Instructions for the task — Only lines that contain the string "observed" should be returned from the material below.

Source information —
{"compound": "CsP3SnZn2", "space_group": "P42/mmc", "method": "r2SCAN meta-GGA", "density [g/cm3]": 4.62, "formation energy ΔE_cp relative to the most competing phases [meV per atom]": 38, "cohesive energy [eV per atom]": 2.80}
{"compound": "Ba2K3N", "space_group": "P-3m1", "method": "r2SCAN meta-GGA", "density [g/cm3]": 2.24, "formation energy ΔE_cp relative to the most competing phases [meV per atom]": 58, "cohesive energy [eV per atom]": 2.14, "DOS at the Fermi level [per eV per atom]": 0.59}
{"compound": "Ba3O11Pb2Si3", "space_group": "P-6", "method": "r2SCAN meta-GGA", "density [g/cm3]": 5.43, "formation energy ΔE_cp relative to the most competing phases [meV per atom]": 18, "cohesive energy [eV per atom]": 5.80}
{"compound": "B2BeO4", "space_group": "I-42d", "method": "r2SCAN meta-GGA", "density [g/cm3]": 3.42, "formation energy ΔE_cp relative to the most competing phases [meV per atom]": 124, "cohesive energy [eV per atom]": 6.52}
{"compound": "CuNi2Sr2", "space_group": "P-3m1", "method": "r2SCAN meta-GGA", "density [g/cm3]": 4.61, "formation energy ΔE_cp relative to the most competing phases [meV per atom]": 8, "cohesive energy [eV per atom]": 3.41, "DOS at the Fermi level [per eV per atom]": 0.71}
{"compound": "F4NaU", "space_group": "P3", "method": "r2SCAN+U", "density [g/cm3]": 6.76, "formation energy ΔE_cp relative to the most competing phases [meV per atom]": 4}
{"compound": "BiPS6SiSn", "space_group": "R3", "method": "r2SCAN meta-GGA", "density [g/cm3]": 3.65, "cohesive energy [eV per atom]": 3.60}
{"compound": "BaGeSr", "space_group": "Pnma", "method": "LAK", "density [g/cm3]": 4.37}
{"compound": "Dy2MgO6Ti", "space_group": "Pm", "method": "r2SCAN meta-GGA", "density [g/cm3]": 6.40, "formation energy ΔE_cp relative to the most competing phases [meV per atom]": 89}
{"compound": "O47Sn24", "space_group": "Amm2", "system": "ISPIN = 1", "method": "r2SCAN meta-GGA", "density [g/cm3]": 6.87, "cohesive energy [eV per atom]": 4.81}
{"compound": "As2MoTe2", "space_group": "P3m1", "method": "r2SCAN+rVV10", "density [g/cm3]": 6.44, "formation energy ΔE_cp relative to the most competing phases [meV per atom]": 9, "cohesive energy [eV per atom]": 3.60}
{"compound": "2H-tungsten sulfoselenide", "method": "r2SCAN+rVV10", "density [g/cm3]": 8.45, "formation energy ΔE_cp relative to the most competing phases [meV per atom]": 7, "cohesive energy [eV per atom]": 5.48}
{"compound": "Al2CuNaTe4", "space_group": "P21/m", "method": "r2SCAN+rVV10", "density [g/cm3]": 4.51, "cohesive energy [eV per atom]": 3.38}
{"compound": "W2Si3As3S4", "space_group": "P-3", "method": "r2SCAN+D4", "density [g/cm3]": 5.31, "formation energy ΔE_cp relative to the most competing phases [meV per atom]": 18}
{"compound": "defect chalcopyrite mercury thiogallate", "method": "r2SCAN+rVV10", "density [g/cm3]": 4.96, "formation energy ΔE_cp relative to the most competing phases [meV per atom]": -26, "cohesive energy [eV per atom]": 3.41, "observed": "density 4.95 g/cm³ (chalcopyrite type)"}
{"compound": "O6Pd3Te", "space_group": "R-3", "method": "r2SCAN meta-GGA", "density [g/cm3]": 7.61, "formation energy ΔE_cp relative to the most competing phases [meV per atom]": 110, "cohesive energy [eV per atom]": 3.78}
{"compound": "Mn7Ni4Al5", "space_group": "P-43m", "method": "r2SCAN meta-GGA", "density [g/cm3]": 6.07, "formation energy ΔE_cp relative to the most competing phases [meV per atom]": 53, "cohesive energy [eV per atom]": 4.03, "DOS at the Fermi level [per eV per atom]": 0.45}
{"compound": "GeIrTe", "space_group": "P213", "method": "r2SCAN+rVV10", "density [g/cm3]": 10.86, "formation energy ΔE_cp relative to the most competing phases [meV per atom]": 247, "cohesive energy [eV per atom]": 4.90, "DOS at the Fermi level [per eV per atom]": 0.83}
{"compound": "MoS4W", "space_group": "R3m", "method": "r2SCAN+rVV10", "density [g/cm3]": 6.25, "formation energy ΔE_cp relative to the most competing phases [meV per atom]": 1, "cohesive energy [eV per atom]": 5.40}
{"compound": "Cu2Ga2SSe3", "space_group": "C2", "method": "r2SCAN meta-GGA", "density [g/cm3]": 5.30, "formation energy ΔE_cp relative to the most competing phases [meV per atom]": 4, "cohesive energy [eV per atom]": 3.61}
{"compound": "AlCa2Li", "space_group": "Fm-3m", "method": "r2SCAN meta-GGA", "density [g/cm3]": 1.72, "formation energy ΔE_cp relative to the most competing phases [meV per atom]": -4, "DOS at the Fermi level [per eV per atom]": 0.62}
{"compound": "Al2BeHfN4", "space_group": "Pc", "method": "r2SCAN meta-GGA", "density [g/cm3]": 5.74, "formation energy ΔE_cp relative to the most competing phases [meV per atom]": 113, "cohesive energy [eV per atom]": 6.07}
{"compound": "Tl2NiMnO6", "space_group": "Ibca", "method": "r2SCAN+U", "density [g/cm3]": 8.40, "formation energy ΔE_cp relative to the most competing phases [meV per atom]": 117}
{"compound": "CoFeLuSi2", "space_group": "I-4m2", "method": "r2SCAN meta-GGA", "density [g/cm3]": 8.18, "formation energy ΔE_cp relative to the most competing phases [meV per atom]": 20, "cohesive energy [eV per atom]": 5.25, "DOS at the Fermi level [per eV per atom]": 0.41}
{"compound": "NaSb", "space_group": "P21/c", "method": "r2SCAN+rVV10", "density [g/cm3]": 4.14, "formation energy ΔE_cp relative to the most competing phases [meV per atom]": -30, "cohesive energy [eV per atom]": 2.40, "observed": "density 4.03 g/cm³ (monoclinic, calculated from crystal structure)"}
{"compound": "CoNiSi4", "space_group": "R-3m", "method": "r2SCAN meta-GGA", "density [g/cm3]": 5.03, "formation energy ΔE_cp relative to the most competing phases [meV per atom]": -25, "cohesive energy [eV per atom]": 5.10, "DOS at the Fermi level [per eV per atom]": 0.17}
{"compound": "Ag2BeS4Sn", "space_group": "I-4", "method": "r2SCAN meta-GGA", "density [g/cm3]": 4.62, "formation energy ΔE_cp relative to the most competing phases [meV per atom]": 2, "cohesive energy [eV per atom]": 3.62}
{"compound": "magnesium nitride", "space_group": "R-3m", "method": "r2SCAN meta-GGA", "density [g/cm3]": 2.32, "cohesive energy [eV per atom]": 3.59, "observed": "Mg3N2 (Ia-3): cohesive energy 442.96 kcal/mol (enthalpy of atomisation at 298.15 K); Mg3N2 (body-centred cubic, Ia-3): density 2.71 g/cm³"}
{"compound": "K12O6Ta", "space_group": "R-3", "method": "r2SCAN meta-GGA", "density [g/cm3]": 1.84, "formation energy ΔE_cp relative to the most competing phases [meV per atom]": 65, "cohesive energy [eV per atom]": 3.21, "DOS at the Fermi level [per eV per atom]": 0.26}
{"compound": "Co4Ni4Pd", "space_group": "I4/mmm", "method": "r2SCAN meta-GGA", "density [g/cm3]": 9.54, "formation energy ΔE_cp relative to the most competing phases [meV per atom]": 51, "cohesive energy [eV per atom]": 4.57, "DOS at the Fermi level [per eV per atom]": 0.85}
{"compound": "Al2CuKTe4", "space_group": "C2/c", "method": "r2SCAN meta-GGA", "density [g/cm3]": 4.02, "cohesive energy [eV per atom]": 3.24}
{"compound": "Cs2ZnTiO4", "space_group": "P21", "method": "r2SCAN meta-GGA", "density [g/cm3]": 4.84, "formation energy ΔE_cp relative to the most competing phases [meV per atom]": 2, "cohesive energy [eV per atom]": 4.73}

Task result —
{"compound": "defect chalcopyrite mercury thiogallate", "method": "r2SCAN+rVV10", "density [g/cm3]": 4.96, "formation energy ΔE_cp relative to the most competing phases [meV per atom]": -26, "cohesive energy [eV per atom]": 3.41, "observed": "density 4.95 g/cm³ (chalcopyrite type)"}
{"compound": "NaSb", "space_group": "P21/c", "method": "r2SCAN+rVV10", "density [g/cm3]": 4.14, "formation energy ΔE_cp relative to the most competing phases [meV per atom]": -30, "cohesive energy [eV per atom]": 2.40, "observed": "density 4.03 g/cm³ (monoclinic, calculated from crystal structure)"}
{"compound": "magnesium nitride", "space_group": "R-3m", "method": "r2SCAN meta-GGA", "density [g/cm3]": 2.32, "cohesive energy [eV per atom]": 3.59, "observed": "Mg3N2 (Ia-3): cohesive energy 442.96 kcal/mol (enthalpy of atomisation at 298.15 K); Mg3N2 (body-centred cubic, Ia-3): density 2.71 g/cm³"}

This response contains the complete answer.